**Exercise goal**:
Every line of the data below should be printed exactly.

---- Material shown

First-principles data

compound  space group  case  theory  remark  result
gas-phase ion-pair formation e⁻ + SnMe(SiH3) → Sn(SiH3)⁺ + CH3⁻ + e⁻  -  -  ωB97M-V//ωB97X-D3(BJ)  not checked against measurements  thermochemical threshold at 0 K 9.34 eV
Pd2Al3  P-3m1  interstitial Pd  DFT (PBEsol)  not checked against measurements  effective E_f of the defect in stoichiometric material at 300 °C 0.48 eV
amorphous mixed oxide of indium, gallium and zinc in the atomic proportions 3:1:1  -  O atom (bonded to 4 In; 3.01 Å from the defect) at an O vacancy (charge 0; the missing O was bonded to 2 In, 1 Ga and 1 Zn; nearest metals In at 1.4 Å, Ga at 1.7 Å, Zn at 2.5 Å, In at 2.5 Å and In at 3.7 Å)  DFT (r2SCAN)  such values missed their lab check; a learned potential made the glass  ¹⁷O quadrupole coupling constant (C_Q) -1.62 MHz; ηQ 0.18
amorphous gallium-zinc oxide (2:1 Ga:Zn)  -  Zn atom (bonded to 4 O at 1.84 to 2.05 Å), quenched, defect-free, sample ID 2  r²SCAN with semicore states  such values missed their lab check; a learned potential made the glass  C_Q (e²qQ/h) of ⁶⁷Zn 32.4 MHz
amorphous InGaZnO4 of low density (4.75 g/cm³)  -  O atom (bonded to 1 In, 1 Ga and 1 Zn at 1.86 to 2.08 Å), defect-free, quenched sample 4  HSE06 on r²SCAN geometries  such values missed their lab check; a learned potential made the glass  ¹⁷O quadrupole coupling constant (C_Q) 5.00 MHz
TiN(111), with a full layer of O in the places of the next N, and H on one O in three  -  reaction O-H* + HfCp2Cl2 → O-Hf(C5H5)Cl2* + CpH (HfCp2Cl2 = dichlorobis(cyclopentadienyl)hafnium), 0.93 nm² cell, gas at 10 Pa  transition-state theory on optB88-vdW//r²SCAN+rVV10  r2SCAN+rVV10 missed its lab check on sticking probabilities; a structure isn't fully relaxed; the path was followed in a higher electronic state; with estimated vibrations  log10 of the net turnover frequency in s⁻¹ at 150 °C, neglecting competing reactions -7.7; log10 of the net turnover frequency in s⁻¹ at 250 °C, neglecting competing reactions -6.7; log10 of the net turnover frequency in s⁻¹ at 350 °C, neglecting competing reactions -6.1; log10 of the net turnover frequency in s⁻¹ at 450 °C, neglecting competing reactions -5.6
Pca2_1 HfO₂ (001) slab in vacuum (6 cation layers)  -  polar axis c, with 1 × (3 O replaced by 2 N) on each face per 26 Å² cell, faces named by its polarization as cut  r²SCAN+rVV10  not checked against measurements; the film left that phase as it relaxed, and what it became depends on the search; rough, as the bare film leaves this phase  ΔE_rxn for the bare film reacting with NH₃ to release H₂O, per 3 O exchanged for 2 N (negative = exothermic) 5.828 eV
yttrium aluminum garnet (YAG)  -  silicon substituting for oxygen (Si(O))  hybrid DFT (HSE06)  -  shortest Si–O bond length, q = 0 1.87 Å; off-center displacement of Si (charge state 0) 0.71 Å; shortest Si–Al bond length, q = -2 2.19 Å; off-center displacement of Si (charge state -2) 0.66 Å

--------

**Solution for this problem**:
First-principles data

compound  space group  case  theory  remark  result
gas-phase ion-pair formation e⁻ + SnMe(SiH3) → Sn(SiH3)⁺ + CH3⁻ + e⁻  -  -  ωB97M-V//ωB97X-D3(BJ)  not checked against measurements  thermochemical threshold at 0 K 9.34 eV
Pd2Al3  P-3m1  interstitial Pd  DFT (PBEsol)  not checked against measurements  effective E_f of the defect in stoichiometric material at 300 °C 0.48 eV
amorphous mixed oxide of indium, gallium and zinc in the atomic proportions 3:1:1  -  O atom (bonded to 4 In; 3.01 Å from the defect) at an O vacancy (charge 0; the missing O was bonded to 2 In, 1 Ga and 1 Zn; nearest metals In at 1.4 Å, Ga at 1.7 Å, Zn at 2.5 Å, In at 2.5 Å and In at 3.7 Å)  DFT (r2SCAN)  such values missed their lab check; a learned potential made the glass  ¹⁷O quadrupole coupling constant (C_Q) -1.62 MHz; ηQ 0.18
amorphous gallium-zinc oxide (2:1 Ga:Zn)  -  Zn atom (bonded to 4 O at 1.84 to 2.05 Å), quenched, defect-free, sample ID 2  r²SCAN with semicore states  such values missed their lab check; a learned potential made the glass  C_Q (e²qQ/h) of ⁶⁷Zn 32.4 MHz
amorphous InGaZnO4 of low density (4.75 g/cm³)  -  O atom (bonded to 1 In, 1 Ga and 1 Zn at 1.86 to 2.08 Å), defect-free, quenched sample 4  HSE06 on r²SCAN geometries  such values missed their lab check; a learned potential made the glass  ¹⁷O quadrupole coupling constant (C_Q) 5.00 MHz
TiN(111), with a full layer of O in the places of the next N, and H on one O in three  -  reaction O-H* + HfCp2Cl2 → O-Hf(C5H5)Cl2* + CpH (HfCp2Cl2 = dichlorobis(cyclopentadienyl)hafnium), 0.93 nm² cell, gas at 10 Pa  transition-state theory on optB88-vdW//r²SCAN+rVV10  r2SCAN+rVV10 missed its lab check on sticking probabilities; a structure isn't fully relaxed; the path was followed in a higher electronic state; with estimated vibrations  log10 of the net turnover frequency in s⁻¹ at 150 °C, neglecting competing reactions -7.7; log10 of the net turnover frequency in s⁻¹ at 250 °C, neglecting competing reactions -6.7; log10 of the net turnover frequency in s⁻¹ at 350 °C, neglecting competing reactions -6.1; log10 of the net turnover frequency in s⁻¹ at 450 °C, neglecting competing reactions -5.6
Pca2_1 HfO₂ (001) slab in vacuum (6 cation layers)  -  polar axis c, with 1 × (3 O replaced by 2 N) on each face per 26 Å² cell, faces named by its polarization as cut  r²SCAN+rVV10  not checked against measurements; the film left that phase as it relaxed, and what it became depends on the search; rough, as the bare film leaves this phase  ΔE_rxn for the bare film reacting with NH₃ to release H₂O, per 3 O exchanged for 2 N (negative = exothermic) 5.828 eV
yttrium aluminum garnet (YAG)  -  silicon substituting for oxygen (Si(O))  hybrid DFT (HSE06)  -  shortest Si–O bond length, q = 0 1.87 Å; off-center displacement of Si (charge state 0) 0.71 Å; shortest Si–Al bond length, q = -2 2.19 Å; off-center displacement of Si (charge state -2) 0.66 Å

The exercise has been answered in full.